#### [What the task requires]
Find all the lines in the material below with the word "cubic", and copy them.

-*-*-

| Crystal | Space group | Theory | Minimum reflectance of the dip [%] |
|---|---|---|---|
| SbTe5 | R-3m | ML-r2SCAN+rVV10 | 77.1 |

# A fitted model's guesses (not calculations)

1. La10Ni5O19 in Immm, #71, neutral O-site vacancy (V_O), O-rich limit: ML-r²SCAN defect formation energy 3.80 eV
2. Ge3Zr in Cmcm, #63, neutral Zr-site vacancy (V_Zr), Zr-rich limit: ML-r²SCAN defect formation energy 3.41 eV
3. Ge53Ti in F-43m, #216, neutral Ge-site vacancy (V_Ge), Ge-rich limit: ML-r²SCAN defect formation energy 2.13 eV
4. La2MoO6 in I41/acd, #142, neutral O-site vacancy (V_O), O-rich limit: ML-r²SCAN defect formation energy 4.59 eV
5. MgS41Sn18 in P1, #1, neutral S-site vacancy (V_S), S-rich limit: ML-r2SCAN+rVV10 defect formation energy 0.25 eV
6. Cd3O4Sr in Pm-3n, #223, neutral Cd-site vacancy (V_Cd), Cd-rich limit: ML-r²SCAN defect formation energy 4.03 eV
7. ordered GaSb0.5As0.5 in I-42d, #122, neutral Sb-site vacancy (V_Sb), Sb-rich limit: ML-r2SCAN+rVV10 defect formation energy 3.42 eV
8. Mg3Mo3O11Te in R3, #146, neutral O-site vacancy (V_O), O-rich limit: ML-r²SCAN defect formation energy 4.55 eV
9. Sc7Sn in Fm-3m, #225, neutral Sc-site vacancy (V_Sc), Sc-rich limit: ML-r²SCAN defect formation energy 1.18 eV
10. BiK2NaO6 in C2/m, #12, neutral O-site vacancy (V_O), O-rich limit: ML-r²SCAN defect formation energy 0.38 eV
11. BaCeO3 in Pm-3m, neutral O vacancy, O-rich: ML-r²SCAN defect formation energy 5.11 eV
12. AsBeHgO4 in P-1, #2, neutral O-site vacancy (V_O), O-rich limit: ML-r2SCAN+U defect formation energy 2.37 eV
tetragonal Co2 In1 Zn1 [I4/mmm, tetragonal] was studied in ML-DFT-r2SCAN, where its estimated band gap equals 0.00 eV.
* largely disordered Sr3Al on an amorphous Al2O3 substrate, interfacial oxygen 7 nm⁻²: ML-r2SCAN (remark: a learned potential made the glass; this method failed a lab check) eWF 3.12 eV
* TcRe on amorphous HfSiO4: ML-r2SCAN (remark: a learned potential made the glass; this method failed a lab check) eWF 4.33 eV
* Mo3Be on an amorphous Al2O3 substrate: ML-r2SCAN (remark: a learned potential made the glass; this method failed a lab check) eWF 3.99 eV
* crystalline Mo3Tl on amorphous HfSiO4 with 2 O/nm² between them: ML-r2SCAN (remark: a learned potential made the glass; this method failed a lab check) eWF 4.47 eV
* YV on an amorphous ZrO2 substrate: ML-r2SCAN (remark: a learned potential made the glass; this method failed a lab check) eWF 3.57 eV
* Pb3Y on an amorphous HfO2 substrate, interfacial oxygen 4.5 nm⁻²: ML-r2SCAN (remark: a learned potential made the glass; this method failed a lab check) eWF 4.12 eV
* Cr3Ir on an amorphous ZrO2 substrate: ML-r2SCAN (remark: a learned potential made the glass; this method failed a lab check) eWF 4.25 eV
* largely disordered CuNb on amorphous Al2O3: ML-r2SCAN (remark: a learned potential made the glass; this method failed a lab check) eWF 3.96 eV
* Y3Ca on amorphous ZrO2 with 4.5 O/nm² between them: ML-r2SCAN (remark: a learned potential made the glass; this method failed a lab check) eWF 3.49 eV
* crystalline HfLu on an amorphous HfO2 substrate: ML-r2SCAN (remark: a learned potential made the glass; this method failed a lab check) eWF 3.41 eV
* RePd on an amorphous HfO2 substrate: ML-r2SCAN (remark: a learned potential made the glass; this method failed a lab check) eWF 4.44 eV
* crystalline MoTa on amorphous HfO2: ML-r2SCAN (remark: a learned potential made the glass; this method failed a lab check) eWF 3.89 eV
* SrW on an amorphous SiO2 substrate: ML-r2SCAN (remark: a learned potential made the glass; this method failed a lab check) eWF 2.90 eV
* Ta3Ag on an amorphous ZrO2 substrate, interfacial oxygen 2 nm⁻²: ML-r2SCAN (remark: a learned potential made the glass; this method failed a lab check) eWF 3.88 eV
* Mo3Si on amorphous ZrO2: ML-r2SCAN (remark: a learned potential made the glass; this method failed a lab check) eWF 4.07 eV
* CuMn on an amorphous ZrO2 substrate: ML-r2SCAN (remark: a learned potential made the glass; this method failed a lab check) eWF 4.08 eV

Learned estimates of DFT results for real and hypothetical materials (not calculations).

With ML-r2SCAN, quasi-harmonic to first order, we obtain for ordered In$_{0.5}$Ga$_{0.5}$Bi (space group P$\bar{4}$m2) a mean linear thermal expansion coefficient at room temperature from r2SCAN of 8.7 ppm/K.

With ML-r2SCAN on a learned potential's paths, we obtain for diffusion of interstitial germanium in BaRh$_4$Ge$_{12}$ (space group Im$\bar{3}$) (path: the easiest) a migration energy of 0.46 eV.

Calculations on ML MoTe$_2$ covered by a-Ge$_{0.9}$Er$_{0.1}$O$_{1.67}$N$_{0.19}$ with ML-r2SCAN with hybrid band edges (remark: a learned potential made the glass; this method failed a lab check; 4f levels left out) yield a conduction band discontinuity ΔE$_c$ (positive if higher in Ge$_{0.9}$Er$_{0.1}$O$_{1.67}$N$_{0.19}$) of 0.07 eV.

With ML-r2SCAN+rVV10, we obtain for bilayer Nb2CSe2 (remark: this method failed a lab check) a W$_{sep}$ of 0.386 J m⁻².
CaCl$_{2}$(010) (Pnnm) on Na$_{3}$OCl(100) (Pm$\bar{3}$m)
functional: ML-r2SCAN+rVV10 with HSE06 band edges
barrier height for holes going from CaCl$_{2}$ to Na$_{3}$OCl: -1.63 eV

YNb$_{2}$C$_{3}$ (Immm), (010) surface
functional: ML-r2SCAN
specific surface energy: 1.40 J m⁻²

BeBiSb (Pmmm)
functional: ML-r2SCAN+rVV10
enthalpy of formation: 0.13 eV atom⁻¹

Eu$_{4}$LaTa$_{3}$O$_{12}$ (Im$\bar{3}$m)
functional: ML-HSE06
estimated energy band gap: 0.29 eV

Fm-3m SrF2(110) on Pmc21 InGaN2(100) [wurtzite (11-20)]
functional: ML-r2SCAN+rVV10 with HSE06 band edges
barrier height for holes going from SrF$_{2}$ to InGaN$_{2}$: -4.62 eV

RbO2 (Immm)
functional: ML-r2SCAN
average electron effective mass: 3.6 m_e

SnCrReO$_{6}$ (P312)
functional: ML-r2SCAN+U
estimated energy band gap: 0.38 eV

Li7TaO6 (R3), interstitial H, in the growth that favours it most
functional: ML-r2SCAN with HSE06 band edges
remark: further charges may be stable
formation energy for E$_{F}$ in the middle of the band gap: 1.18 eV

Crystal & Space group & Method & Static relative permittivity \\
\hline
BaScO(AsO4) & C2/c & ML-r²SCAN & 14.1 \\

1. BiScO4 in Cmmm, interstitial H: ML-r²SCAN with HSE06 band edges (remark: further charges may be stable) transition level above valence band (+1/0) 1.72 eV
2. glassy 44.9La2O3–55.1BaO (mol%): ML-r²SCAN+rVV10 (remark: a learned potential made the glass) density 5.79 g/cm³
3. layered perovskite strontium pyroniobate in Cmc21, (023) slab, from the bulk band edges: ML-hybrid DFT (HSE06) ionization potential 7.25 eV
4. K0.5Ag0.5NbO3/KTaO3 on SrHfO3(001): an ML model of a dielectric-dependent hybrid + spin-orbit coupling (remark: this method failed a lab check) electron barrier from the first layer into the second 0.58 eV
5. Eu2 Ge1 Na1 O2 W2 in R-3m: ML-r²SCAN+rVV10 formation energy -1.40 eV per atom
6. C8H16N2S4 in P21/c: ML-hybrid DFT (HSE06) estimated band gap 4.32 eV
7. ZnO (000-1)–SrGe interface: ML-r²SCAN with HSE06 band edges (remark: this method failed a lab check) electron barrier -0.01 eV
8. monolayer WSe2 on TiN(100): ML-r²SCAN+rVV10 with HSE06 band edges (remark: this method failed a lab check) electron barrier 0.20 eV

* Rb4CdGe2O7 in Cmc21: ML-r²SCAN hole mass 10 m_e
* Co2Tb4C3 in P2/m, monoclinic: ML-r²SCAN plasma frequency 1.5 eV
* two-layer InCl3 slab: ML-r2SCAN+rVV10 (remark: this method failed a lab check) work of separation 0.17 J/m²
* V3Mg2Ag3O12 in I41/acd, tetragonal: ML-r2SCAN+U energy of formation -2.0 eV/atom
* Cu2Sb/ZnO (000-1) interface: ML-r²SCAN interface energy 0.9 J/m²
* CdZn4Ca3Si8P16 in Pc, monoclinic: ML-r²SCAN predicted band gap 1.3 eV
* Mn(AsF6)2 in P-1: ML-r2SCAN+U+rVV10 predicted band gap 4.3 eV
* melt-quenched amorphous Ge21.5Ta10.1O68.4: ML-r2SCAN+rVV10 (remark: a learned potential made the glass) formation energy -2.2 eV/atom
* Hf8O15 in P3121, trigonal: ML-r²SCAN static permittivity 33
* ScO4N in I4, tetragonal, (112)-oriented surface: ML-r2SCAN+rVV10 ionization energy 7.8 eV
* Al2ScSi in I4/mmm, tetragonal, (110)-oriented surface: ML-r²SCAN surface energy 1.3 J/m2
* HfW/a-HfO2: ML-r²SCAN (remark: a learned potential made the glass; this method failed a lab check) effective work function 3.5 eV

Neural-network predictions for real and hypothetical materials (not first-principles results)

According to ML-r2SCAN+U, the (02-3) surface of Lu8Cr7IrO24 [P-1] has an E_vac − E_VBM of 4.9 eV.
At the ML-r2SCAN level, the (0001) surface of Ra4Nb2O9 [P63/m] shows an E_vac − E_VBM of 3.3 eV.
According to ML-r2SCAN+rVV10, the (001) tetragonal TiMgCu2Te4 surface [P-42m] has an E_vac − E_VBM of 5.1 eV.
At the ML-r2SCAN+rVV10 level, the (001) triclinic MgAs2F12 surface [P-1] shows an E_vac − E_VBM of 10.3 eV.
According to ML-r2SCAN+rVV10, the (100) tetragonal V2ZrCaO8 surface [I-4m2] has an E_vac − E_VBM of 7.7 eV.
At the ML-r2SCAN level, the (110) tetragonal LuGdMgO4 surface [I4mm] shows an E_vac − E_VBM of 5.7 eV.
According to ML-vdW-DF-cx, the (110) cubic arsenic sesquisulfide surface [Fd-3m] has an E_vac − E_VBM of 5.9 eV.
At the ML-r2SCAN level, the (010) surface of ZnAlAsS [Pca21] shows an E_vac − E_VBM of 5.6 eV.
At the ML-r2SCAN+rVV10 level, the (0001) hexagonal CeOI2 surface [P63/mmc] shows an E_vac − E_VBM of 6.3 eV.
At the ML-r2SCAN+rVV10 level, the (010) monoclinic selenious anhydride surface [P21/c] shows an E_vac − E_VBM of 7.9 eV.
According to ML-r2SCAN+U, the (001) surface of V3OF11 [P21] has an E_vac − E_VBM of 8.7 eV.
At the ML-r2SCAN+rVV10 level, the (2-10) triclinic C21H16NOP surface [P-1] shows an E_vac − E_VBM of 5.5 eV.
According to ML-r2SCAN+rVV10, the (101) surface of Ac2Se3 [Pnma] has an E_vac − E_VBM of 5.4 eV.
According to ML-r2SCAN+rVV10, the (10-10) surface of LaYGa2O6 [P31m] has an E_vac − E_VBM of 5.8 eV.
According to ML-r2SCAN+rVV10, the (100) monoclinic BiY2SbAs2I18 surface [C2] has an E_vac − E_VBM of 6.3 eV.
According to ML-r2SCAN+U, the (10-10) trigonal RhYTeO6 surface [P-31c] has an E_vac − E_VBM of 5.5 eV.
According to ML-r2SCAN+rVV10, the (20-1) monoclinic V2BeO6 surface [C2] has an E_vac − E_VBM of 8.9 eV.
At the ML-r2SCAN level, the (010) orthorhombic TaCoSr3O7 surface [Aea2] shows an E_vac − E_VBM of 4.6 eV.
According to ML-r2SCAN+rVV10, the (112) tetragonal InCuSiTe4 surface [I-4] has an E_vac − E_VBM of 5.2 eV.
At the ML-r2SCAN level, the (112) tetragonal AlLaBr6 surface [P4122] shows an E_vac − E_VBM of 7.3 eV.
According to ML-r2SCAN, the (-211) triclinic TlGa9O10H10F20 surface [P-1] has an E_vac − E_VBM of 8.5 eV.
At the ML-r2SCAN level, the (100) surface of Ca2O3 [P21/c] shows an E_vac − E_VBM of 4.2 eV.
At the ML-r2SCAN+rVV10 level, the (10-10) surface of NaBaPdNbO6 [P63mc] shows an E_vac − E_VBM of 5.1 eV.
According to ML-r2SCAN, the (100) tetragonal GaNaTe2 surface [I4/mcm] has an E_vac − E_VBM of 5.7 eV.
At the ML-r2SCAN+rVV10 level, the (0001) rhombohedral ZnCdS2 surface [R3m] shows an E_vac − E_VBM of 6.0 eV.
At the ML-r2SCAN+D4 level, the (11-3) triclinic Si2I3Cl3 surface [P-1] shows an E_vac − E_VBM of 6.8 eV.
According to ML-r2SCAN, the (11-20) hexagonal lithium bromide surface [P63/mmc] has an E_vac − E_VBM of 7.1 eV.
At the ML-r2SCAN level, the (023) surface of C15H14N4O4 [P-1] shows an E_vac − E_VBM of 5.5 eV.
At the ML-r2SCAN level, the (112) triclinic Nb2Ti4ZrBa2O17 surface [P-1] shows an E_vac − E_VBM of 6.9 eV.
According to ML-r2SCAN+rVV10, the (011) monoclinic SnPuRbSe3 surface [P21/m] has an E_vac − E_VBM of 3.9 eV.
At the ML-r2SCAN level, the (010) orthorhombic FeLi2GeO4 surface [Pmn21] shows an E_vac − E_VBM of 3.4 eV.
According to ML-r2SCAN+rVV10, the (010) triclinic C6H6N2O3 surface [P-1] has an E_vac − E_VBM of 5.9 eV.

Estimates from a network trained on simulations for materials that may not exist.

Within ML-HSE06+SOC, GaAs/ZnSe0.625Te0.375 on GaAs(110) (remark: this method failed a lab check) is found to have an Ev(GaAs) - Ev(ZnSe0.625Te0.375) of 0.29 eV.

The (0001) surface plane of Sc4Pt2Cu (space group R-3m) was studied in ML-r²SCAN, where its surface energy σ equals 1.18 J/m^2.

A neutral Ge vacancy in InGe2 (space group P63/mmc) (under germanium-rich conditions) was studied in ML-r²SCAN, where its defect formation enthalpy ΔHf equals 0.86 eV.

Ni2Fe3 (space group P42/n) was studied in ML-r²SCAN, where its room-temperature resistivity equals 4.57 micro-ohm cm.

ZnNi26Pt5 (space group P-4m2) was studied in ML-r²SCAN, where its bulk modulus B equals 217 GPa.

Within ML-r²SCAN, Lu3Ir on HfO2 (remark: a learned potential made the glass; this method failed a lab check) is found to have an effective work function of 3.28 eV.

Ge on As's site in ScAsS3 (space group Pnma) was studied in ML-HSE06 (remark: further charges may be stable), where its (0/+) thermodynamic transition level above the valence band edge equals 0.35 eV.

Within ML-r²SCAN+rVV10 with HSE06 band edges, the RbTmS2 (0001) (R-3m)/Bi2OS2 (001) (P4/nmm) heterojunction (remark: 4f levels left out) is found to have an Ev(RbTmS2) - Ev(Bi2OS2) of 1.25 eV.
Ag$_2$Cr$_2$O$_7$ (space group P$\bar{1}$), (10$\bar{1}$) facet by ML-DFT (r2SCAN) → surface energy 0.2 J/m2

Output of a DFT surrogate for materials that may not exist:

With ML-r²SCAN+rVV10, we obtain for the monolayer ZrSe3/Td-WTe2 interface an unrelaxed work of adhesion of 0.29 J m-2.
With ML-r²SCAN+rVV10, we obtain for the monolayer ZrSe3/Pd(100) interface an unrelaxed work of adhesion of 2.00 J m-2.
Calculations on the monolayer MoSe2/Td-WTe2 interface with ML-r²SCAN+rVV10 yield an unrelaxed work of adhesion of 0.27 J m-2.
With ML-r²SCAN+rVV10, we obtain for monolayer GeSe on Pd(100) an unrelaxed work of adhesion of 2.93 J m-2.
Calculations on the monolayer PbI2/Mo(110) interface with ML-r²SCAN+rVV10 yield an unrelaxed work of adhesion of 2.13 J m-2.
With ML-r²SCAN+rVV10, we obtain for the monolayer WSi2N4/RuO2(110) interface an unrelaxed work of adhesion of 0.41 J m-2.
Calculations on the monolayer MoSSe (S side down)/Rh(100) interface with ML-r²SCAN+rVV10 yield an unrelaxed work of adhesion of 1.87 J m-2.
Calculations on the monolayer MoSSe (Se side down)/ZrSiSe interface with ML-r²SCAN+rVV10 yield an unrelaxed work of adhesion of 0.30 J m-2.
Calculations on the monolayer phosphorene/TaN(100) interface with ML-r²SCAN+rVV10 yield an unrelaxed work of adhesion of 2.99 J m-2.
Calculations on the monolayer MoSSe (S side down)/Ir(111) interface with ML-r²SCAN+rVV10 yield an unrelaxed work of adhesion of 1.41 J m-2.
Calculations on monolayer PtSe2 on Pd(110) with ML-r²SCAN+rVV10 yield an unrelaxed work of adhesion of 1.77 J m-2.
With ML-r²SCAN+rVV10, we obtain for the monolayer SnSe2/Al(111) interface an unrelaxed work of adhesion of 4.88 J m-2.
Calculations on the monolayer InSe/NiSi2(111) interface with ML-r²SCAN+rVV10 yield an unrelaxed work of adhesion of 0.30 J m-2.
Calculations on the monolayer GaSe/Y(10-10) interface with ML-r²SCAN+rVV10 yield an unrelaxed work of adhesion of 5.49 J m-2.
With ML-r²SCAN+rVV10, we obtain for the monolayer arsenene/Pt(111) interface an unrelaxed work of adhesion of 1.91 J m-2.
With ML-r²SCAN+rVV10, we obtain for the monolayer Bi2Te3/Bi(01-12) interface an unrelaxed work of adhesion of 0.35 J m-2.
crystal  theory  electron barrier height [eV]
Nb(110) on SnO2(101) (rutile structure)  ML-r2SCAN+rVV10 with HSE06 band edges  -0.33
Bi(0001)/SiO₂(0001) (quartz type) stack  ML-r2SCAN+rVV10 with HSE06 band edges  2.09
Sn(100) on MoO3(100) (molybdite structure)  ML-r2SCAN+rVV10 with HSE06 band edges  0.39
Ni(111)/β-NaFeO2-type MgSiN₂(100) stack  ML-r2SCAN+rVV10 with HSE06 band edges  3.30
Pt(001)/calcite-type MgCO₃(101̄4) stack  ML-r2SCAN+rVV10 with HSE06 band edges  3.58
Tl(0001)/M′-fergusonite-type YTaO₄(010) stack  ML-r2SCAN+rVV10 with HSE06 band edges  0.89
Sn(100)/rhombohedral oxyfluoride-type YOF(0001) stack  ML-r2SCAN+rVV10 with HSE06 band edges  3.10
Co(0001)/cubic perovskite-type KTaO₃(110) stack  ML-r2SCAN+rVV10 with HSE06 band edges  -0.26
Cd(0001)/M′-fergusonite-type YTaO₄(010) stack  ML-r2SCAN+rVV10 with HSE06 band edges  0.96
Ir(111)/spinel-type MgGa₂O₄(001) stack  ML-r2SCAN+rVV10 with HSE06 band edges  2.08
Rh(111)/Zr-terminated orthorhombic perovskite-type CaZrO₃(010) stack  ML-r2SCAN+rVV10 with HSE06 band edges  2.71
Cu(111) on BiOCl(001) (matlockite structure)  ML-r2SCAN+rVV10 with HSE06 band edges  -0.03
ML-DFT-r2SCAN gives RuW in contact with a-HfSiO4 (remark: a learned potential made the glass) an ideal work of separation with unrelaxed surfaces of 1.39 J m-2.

-*-*-

#### [Exercise solution]
According to ML-vdW-DF-cx, the (110) cubic arsenic sesquisulfide surface [Fd-3m] has an E_vac − E_VBM of 5.9 eV.
Co(0001)/cubic perovskite-type KTaO₃(110) stack  ML-r2SCAN+rVV10 with HSE06 band edges  -0.26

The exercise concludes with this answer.